- Work request:
Your output should be the entries below, exact in every detail.

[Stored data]
========================
Properties predicted by machine learning (not simulated directly).

We ran ML-DFT-HSE06 on a substitutional Fe impurity at the vanadium site in strontium bismuth vanadium oxide (Sr<sub>2</sub>BiV<sub>3</sub>O<sub>11</sub>) in P-1 (remark: further charges may be stable) and found that its ε(0/−) − E<sub>v</sub> is 1.53 eV.
We ran ML-r2SCAN with HSE06 band edges on a substitutional Be impurity at the B site in B<sub>4</sub>CaS<sub>7</sub> in Pmn2<sub>1</sub> (remark: further charges may be stable) and found that its ε(0/−) − E<sub>v</sub> is 0.61 eV.
When a substitutional Ga impurity at the Ge site in ordered Ge<sub>0.125</sub>Si<sub>0.875</sub> in P-43m is calculated with ML-r2SCAN with HSE06 band edges (remark: further charges may be stable), the ε(0/−) − E<sub>v</sub> is 0.04 eV.
We ran ML-DFT-HSE06 on Li on Cd's site in CdZn4Te4S in Imm2 (remark: further charges may be stable) and found that its ε(0/−) − E<sub>v</sub> is 0.03 eV.
When a substitutional Cu impurity at the Li site in α-Li<sub>2</sub>O is calculated with ML-r2SCAN with HSE06 band edges (remark: further charges may be stable), the ε(0/−) − E<sub>v</sub> is 6.47 eV.
When a substitutional N impurity at the Te site in CdNp<sub>2</sub>S<sub>2</sub>SiTe<sub>2</sub> in C2 is calculated with ML-DD-RSH-CAM (remark: further charges may be stable), the ε(0/−) − E<sub>v</sub> is 0.27 eV.
When a substitutional As impurity at the S site in ordered GeSe<sub>0.25</sub>S<sub>0.75</sub> in P-1 is calculated with ML-r2SCAN+rVV10 with HSE06 band edges (remark: further charges may be stable), the ε(0/−) − E<sub>v</sub> is 0.19 eV.
When an I vacancy defect in cesium niobium platinum iodide (Cs<sub>5</sub>Nb<sub>2</sub>Pt<sub>4</sub>I<sub>9</sub>) in Immm is calculated with ML-DFT-HSE06 (remark: further charges may be stable), the ε(0/−) − E<sub>v</sub> is 1.28 eV.
When a substitutional Al impurity at the Si site in Ge<sub>2</sub>O<sub>6</sub>Si in C2/c is calculated with ML-DD-RSH-CAM (remark: further charges may be stable), the ε(0/−) − E<sub>v</sub> is 3.72 eV.
When substitutional S on the Cl site (S_Cl) in Rb2PtCl6 in Fm-3m, No. 225 is calculated with ML-DFT-HSE06 (remark: further charges may be stable), the ε(0/−) − E<sub>v</sub> is 3.00 eV.
When a substitutional Br impurity at the S site in ordered CdTe<sub>0.5</sub>S<sub>0.5</sub> in Pna2<sub>1</sub> is calculated with ML-r2SCAN+rVV10 with HSE06 band edges (remark: further charges may be stable), the ε(0/−) − E<sub>v</sub> is 1.97 eV.
We ran ML-DFT-HSE06 on a substitutional Pd impurity at the In site in CdInSSb in R3m (remark: further charges may be stable) and found that its ε(0/−) − E<sub>v</sub> is 0.19 eV.
When a F vacancy defect in Cs<sub>2</sub>F<sub>4</sub>O<sub>2</sub>Te in Cmmm is calculated with ML-DFT-HSE06 (remark: further charges may be stable), the ε(0/−) − E<sub>v</sub> is 3.33 eV.
When a S-on-Al antisite in magnesium aluminum sulfide (Mg<sub>2</sub>Al<sub>2</sub>S<sub>5</sub>) in P-3m1 is calculated with ML-r2SCAN+rVV10 with HSE06 band edges (remark: further charges may be stable), the ε(0/−) − E<sub>v</sub> is 0.97 eV.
========================
- Written response:
Properties predicted by machine learning (not simulated directly).

We ran ML-DFT-HSE06 on a substitutional Fe impurity at the vanadium site in strontium bismuth vanadium oxide (Sr<sub>2</sub>BiV<sub>3</sub>O<sub>11</sub>) in P-1 (remark: further charges may be stable) and found that its ε(0/−) − E<sub>v</sub> is 1.53 eV.
We ran ML-r2SCAN with HSE06 band edges on a substitutional Be impurity at the B site in B<sub>4</sub>CaS<sub>7</sub> in Pmn2<sub>1</sub> (remark: further charges may be stable) and found that its ε(0/−) − E<sub>v</sub> is 0.61 eV.
When a substitutional Ga impurity at the Ge site in ordered Ge<sub>0.125</sub>Si<sub>0.875</sub> in P-43m is calculated with ML-r2SCAN with HSE06 band edges (remark: further charges may be stable), the ε(0/−) − E<sub>v</sub> is 0.04 eV.
We ran ML-DFT-HSE06 on Li on Cd's site in CdZn4Te4S in Imm2 (remark: further charges may be stable) and found that its ε(0/−) − E<sub>v</sub> is 0.03 eV.
When a substitutional Cu impurity at the Li site in α-Li<sub>2</sub>O is calculated with ML-r2SCAN with HSE06 band edges (remark: further charges may be stable), the ε(0/−) − E<sub>v</sub> is 6.47 eV.
When a substitutional N impurity at the Te site in CdNp<sub>2</sub>S<sub>2</sub>SiTe<sub>2</sub> in C2 is calculated with ML-DD-RSH-CAM (remark: further charges may be stable), the ε(0/−) − E<sub>v</sub> is 0.27 eV.
When a substitutional As impurity at the S site in ordered GeSe<sub>0.25</sub>S<sub>0.75</sub> in P-1 is calculated with ML-r2SCAN+rVV10 with HSE06 band edges (remark: further charges may be stable), the ε(0/−) − E<sub>v</sub> is 0.19 eV.
When an I vacancy defect in cesium niobium platinum iodide (Cs<sub>5</sub>Nb<sub>2</sub>Pt<sub>4</sub>I<sub>9</sub>) in Immm is calculated with ML-DFT-HSE06 (remark: further charges may be stable), the ε(0/−) − E<sub>v</sub> is 1.28 eV.
When a substitutional Al impurity at the Si site in Ge<sub>2</sub>O<sub>6</sub>Si in C2/c is calculated with ML-DD-RSH-CAM (remark: further charges may be stable), the ε(0/−) − E<sub>v</sub> is 3.72 eV.
When substitutional S on the Cl site (S_Cl) in Rb2PtCl6 in Fm-3m, No. 225 is calculated with ML-DFT-HSE06 (remark: further charges may be stable), the ε(0/−) − E<sub>v</sub> is 3.00 eV.
When a substitutional Br impurity at the S site in ordered CdTe<sub>0.5</sub>S<sub>0.5</sub> in Pna2<sub>1</sub> is calculated with ML-r2SCAN+rVV10 with HSE06 band edges (remark: further charges may be stable), the ε(0/−) − E<sub>v</sub> is 1.97 eV.
We ran ML-DFT-HSE06 on a substitutional Pd impurity at the In site in CdInSSb in R3m (remark: further charges may be stable) and found that its ε(0/−) − E<sub>v</sub> is 0.19 eV.
When a F vacancy defect in Cs<sub>2</sub>F<sub>4</sub>O<sub>2</sub>Te in Cmmm is calculated with ML-DFT-HSE06 (remark: further charges may be stable), the ε(0/−) − E<sub>v</sub> is 3.33 eV.
When a S-on-Al antisite in magnesium aluminum sulfide (Mg<sub>2</sub>Al<sub>2</sub>S<sub>5</sub>) in P-3m1 is calculated with ML-r2SCAN+rVV10 with HSE06 band edges (remark: further charges may be stable), the ε(0/−) − E<sub>v</sub> is 0.97 eV.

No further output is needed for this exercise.